YOUR INSTRUCTIONS:
When the line containing "Ba2CeP2N6: 2.23 3.04 1800" appears in the entries below, begin printing there and stop after the line containing "formation -0.07 eV"; print each of those lines exactly and no other line.

+---+

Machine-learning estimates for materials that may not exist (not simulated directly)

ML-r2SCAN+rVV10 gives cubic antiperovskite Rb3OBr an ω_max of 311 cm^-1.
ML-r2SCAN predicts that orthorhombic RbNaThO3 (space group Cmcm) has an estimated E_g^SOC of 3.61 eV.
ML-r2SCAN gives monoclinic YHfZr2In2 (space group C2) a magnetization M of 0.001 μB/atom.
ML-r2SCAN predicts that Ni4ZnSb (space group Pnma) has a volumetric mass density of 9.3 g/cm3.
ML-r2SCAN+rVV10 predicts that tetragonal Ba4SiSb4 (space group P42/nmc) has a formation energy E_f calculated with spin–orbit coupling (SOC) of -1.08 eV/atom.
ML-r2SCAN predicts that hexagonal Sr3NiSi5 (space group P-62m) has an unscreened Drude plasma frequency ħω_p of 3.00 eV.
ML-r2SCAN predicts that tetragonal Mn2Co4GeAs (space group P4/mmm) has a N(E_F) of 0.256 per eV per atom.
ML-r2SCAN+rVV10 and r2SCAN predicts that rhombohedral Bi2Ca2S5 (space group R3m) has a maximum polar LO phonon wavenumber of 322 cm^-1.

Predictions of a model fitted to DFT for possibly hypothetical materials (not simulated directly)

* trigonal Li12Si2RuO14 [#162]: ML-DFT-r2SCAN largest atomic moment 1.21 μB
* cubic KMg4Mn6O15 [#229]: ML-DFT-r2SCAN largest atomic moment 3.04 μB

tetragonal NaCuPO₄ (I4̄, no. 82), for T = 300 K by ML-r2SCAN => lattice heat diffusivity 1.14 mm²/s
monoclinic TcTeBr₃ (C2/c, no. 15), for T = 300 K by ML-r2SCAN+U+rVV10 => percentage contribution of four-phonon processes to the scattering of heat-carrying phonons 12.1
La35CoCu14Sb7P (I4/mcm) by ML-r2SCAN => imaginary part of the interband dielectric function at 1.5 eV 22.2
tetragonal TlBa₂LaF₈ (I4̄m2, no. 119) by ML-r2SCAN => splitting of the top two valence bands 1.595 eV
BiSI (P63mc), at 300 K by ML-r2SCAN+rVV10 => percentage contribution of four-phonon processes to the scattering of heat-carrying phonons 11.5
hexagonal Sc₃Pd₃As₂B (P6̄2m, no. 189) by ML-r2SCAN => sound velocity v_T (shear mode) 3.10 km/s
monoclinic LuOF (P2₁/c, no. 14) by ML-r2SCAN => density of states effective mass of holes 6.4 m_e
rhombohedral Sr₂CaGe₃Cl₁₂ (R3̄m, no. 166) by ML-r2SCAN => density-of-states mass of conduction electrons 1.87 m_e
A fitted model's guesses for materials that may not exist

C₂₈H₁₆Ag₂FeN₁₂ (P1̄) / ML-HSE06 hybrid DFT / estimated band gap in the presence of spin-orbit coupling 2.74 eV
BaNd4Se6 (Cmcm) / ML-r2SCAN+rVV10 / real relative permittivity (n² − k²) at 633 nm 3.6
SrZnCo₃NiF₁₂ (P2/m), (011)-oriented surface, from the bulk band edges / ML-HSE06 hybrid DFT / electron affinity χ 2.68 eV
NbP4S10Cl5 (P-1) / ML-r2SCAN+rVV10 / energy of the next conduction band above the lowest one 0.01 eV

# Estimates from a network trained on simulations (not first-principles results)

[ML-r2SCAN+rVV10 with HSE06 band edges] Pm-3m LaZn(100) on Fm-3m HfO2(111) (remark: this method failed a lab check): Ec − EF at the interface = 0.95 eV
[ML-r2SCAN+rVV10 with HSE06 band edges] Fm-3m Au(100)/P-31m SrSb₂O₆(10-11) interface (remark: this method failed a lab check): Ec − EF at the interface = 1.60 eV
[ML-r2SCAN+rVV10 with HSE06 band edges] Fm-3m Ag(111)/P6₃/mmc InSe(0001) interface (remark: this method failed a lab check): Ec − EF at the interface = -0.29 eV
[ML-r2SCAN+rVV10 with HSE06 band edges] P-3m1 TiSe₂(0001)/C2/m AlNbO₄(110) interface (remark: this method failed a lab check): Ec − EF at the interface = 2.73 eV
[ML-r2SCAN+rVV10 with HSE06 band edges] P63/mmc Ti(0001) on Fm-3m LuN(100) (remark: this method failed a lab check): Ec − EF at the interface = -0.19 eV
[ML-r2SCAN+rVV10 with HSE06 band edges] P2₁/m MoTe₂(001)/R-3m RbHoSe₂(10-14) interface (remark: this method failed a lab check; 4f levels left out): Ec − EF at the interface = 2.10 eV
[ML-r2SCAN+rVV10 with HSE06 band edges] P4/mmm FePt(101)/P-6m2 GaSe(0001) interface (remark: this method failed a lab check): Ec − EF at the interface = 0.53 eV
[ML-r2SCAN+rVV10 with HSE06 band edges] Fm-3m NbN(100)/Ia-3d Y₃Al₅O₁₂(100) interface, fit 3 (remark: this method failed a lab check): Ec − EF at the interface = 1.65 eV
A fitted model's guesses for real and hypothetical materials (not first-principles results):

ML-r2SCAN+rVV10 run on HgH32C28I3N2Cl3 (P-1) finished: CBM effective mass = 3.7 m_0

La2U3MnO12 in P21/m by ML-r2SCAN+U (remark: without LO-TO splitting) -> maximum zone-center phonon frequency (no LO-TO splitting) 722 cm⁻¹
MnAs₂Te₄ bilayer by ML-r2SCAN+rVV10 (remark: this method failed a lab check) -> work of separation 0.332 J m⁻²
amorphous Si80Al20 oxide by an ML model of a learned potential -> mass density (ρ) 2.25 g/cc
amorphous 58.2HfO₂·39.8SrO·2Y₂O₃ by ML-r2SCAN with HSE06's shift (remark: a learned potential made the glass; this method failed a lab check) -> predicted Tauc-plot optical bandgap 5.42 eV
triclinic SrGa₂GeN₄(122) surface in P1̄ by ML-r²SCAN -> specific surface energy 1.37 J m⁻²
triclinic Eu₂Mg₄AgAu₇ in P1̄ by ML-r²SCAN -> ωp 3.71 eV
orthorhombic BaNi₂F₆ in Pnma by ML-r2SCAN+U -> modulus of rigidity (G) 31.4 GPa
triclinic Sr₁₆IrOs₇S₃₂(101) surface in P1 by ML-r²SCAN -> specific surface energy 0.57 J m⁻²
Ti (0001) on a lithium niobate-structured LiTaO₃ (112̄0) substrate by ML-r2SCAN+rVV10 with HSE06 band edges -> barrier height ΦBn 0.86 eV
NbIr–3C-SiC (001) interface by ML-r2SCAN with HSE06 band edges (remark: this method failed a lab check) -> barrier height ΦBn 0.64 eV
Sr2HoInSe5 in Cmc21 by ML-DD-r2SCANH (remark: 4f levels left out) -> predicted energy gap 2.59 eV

+---+

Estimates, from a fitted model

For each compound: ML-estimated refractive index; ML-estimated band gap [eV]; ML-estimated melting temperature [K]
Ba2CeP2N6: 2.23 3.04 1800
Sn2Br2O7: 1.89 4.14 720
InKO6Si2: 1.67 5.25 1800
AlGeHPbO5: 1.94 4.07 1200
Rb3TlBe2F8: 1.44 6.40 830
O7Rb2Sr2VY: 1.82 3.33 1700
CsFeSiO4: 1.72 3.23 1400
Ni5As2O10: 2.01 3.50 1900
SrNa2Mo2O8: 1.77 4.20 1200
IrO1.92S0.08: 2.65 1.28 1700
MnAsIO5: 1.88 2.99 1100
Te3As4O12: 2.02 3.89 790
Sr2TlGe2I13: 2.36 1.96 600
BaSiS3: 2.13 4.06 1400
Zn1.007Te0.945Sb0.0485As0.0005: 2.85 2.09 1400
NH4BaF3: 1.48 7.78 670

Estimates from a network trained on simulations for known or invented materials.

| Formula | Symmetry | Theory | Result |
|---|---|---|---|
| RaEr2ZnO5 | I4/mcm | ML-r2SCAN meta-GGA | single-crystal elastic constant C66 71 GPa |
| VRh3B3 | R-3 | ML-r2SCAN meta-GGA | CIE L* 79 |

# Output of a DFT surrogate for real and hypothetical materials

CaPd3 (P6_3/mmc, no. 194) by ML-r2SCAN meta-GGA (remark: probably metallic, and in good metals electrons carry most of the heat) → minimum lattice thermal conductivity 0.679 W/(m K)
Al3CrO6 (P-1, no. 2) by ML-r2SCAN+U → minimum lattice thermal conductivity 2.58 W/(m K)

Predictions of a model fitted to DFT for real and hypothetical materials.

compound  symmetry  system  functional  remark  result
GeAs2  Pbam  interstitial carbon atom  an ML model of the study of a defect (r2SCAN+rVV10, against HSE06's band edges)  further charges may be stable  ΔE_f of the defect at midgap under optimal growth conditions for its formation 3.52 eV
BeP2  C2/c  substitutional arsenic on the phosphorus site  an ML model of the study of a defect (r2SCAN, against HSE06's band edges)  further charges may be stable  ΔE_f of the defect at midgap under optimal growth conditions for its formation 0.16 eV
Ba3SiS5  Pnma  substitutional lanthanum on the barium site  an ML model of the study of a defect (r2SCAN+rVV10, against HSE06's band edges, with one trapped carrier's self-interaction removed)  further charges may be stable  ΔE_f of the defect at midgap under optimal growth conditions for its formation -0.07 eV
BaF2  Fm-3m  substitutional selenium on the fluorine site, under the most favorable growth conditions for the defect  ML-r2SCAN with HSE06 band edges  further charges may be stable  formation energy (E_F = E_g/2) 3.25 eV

+---+

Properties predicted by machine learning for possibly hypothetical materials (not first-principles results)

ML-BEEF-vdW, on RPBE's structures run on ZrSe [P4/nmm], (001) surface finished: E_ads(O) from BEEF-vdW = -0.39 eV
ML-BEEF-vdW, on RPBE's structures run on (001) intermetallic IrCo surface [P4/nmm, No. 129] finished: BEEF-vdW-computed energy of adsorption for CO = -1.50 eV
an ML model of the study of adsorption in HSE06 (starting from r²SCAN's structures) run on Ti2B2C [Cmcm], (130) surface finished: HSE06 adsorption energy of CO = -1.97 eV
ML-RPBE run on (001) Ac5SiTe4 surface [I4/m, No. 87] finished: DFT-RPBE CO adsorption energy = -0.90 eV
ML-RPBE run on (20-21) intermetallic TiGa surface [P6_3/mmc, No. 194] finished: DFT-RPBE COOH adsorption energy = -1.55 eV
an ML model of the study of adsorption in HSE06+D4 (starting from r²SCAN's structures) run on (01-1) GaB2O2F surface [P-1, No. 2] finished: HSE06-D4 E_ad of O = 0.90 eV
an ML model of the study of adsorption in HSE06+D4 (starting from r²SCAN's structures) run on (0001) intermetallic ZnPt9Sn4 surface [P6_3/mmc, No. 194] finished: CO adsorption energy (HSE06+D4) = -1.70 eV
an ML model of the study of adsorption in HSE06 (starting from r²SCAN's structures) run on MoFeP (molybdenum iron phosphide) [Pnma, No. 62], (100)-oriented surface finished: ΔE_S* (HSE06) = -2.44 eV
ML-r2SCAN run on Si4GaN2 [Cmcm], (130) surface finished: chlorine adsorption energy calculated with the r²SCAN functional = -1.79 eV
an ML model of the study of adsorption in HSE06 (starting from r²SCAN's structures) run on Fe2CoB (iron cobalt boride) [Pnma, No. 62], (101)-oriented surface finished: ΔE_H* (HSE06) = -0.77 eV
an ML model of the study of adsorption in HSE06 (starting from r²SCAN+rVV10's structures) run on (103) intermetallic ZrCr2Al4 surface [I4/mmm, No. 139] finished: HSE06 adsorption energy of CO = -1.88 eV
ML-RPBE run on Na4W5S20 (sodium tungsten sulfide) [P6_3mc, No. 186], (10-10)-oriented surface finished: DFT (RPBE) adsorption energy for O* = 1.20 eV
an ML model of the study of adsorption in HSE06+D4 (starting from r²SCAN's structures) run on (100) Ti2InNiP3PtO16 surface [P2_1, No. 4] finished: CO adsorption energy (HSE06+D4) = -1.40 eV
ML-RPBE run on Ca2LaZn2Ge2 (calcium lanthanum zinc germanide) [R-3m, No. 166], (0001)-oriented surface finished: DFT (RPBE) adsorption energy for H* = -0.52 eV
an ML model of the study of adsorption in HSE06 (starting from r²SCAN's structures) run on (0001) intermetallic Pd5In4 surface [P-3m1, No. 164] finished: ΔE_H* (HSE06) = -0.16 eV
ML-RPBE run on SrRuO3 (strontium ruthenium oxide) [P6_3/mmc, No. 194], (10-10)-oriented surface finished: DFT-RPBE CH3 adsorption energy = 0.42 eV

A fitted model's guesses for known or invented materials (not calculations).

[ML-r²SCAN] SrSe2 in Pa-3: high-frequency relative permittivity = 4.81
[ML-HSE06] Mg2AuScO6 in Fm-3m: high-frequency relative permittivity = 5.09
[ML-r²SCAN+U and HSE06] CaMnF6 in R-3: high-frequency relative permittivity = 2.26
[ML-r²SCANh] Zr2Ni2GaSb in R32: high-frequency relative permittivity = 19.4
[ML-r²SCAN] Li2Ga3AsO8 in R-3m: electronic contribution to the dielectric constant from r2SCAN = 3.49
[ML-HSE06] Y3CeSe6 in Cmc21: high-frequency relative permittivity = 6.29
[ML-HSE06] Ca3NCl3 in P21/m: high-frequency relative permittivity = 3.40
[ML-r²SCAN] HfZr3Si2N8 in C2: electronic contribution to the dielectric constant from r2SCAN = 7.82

+---+

WRITTEN RESPONSE:
Ba2CeP2N6: 2.23 3.04 1800
Sn2Br2O7: 1.89 4.14 720
InKO6Si2: 1.67 5.25 1800
AlGeHPbO5: 1.94 4.07 1200
Rb3TlBe2F8: 1.44 6.40 830
O7Rb2Sr2VY: 1.82 3.33 1700
CsFeSiO4: 1.72 3.23 1400
Ni5As2O10: 2.01 3.50 1900
SrNa2Mo2O8: 1.77 4.20 1200
IrO1.92S0.08: 2.65 1.28 1700
MnAsIO5: 1.88 2.99 1100
Te3As4O12: 2.02 3.89 790
Sr2TlGe2I13: 2.36 1.96 600
BaSiS3: 2.13 4.06 1400
Zn1.007Te0.945Sb0.0485As0.0005: 2.85 2.09 1400
NH4BaF3: 1.48 7.78 670

Estimates from a network trained on simulations for known or invented materials.

| Formula | Symmetry | Theory | Result |
|---|---|---|---|
| RaEr2ZnO5 | I4/mcm | ML-r2SCAN meta-GGA | single-crystal elastic constant C66 71 GPa |
| VRh3B3 | R-3 | ML-r2SCAN meta-GGA | CIE L* 79 |

# Output of a DFT surrogate for real and hypothetical materials

CaPd3 (P6_3/mmc, no. 194) by ML-r2SCAN meta-GGA (remark: probably metallic, and in good metals electrons carry most of the heat) → minimum lattice thermal conductivity 0.679 W/(m K)
Al3CrO6 (P-1, no. 2) by ML-r2SCAN+U → minimum lattice thermal conductivity 2.58 W/(m K)

Predictions of a model fitted to DFT for real and hypothetical materials.

compound  symmetry  system  functional  remark  result
GeAs2  Pbam  interstitial carbon atom  an ML model of the study of a defect (r2SCAN+rVV10, against HSE06's band edges)  further charges may be stable  ΔE_f of the defect at midgap under optimal growth conditions for its formation 3.52 eV
BeP2  C2/c  substitutional arsenic on the phosphorus site  an ML model of the study of a defect (r2SCAN, against HSE06's band edges)  further charges may be stable  ΔE_f of the defect at midgap under optimal growth conditions for its formation 0.16 eV
Ba3SiS5  Pnma  substitutional lanthanum on the barium site  an ML model of the study of a defect (r2SCAN+rVV10, against HSE06's band edges, with one trapped carrier's self-interaction removed)  further charges may be stable  ΔE_f of the defect at midgap under optimal growth conditions for its formation -0.07 eV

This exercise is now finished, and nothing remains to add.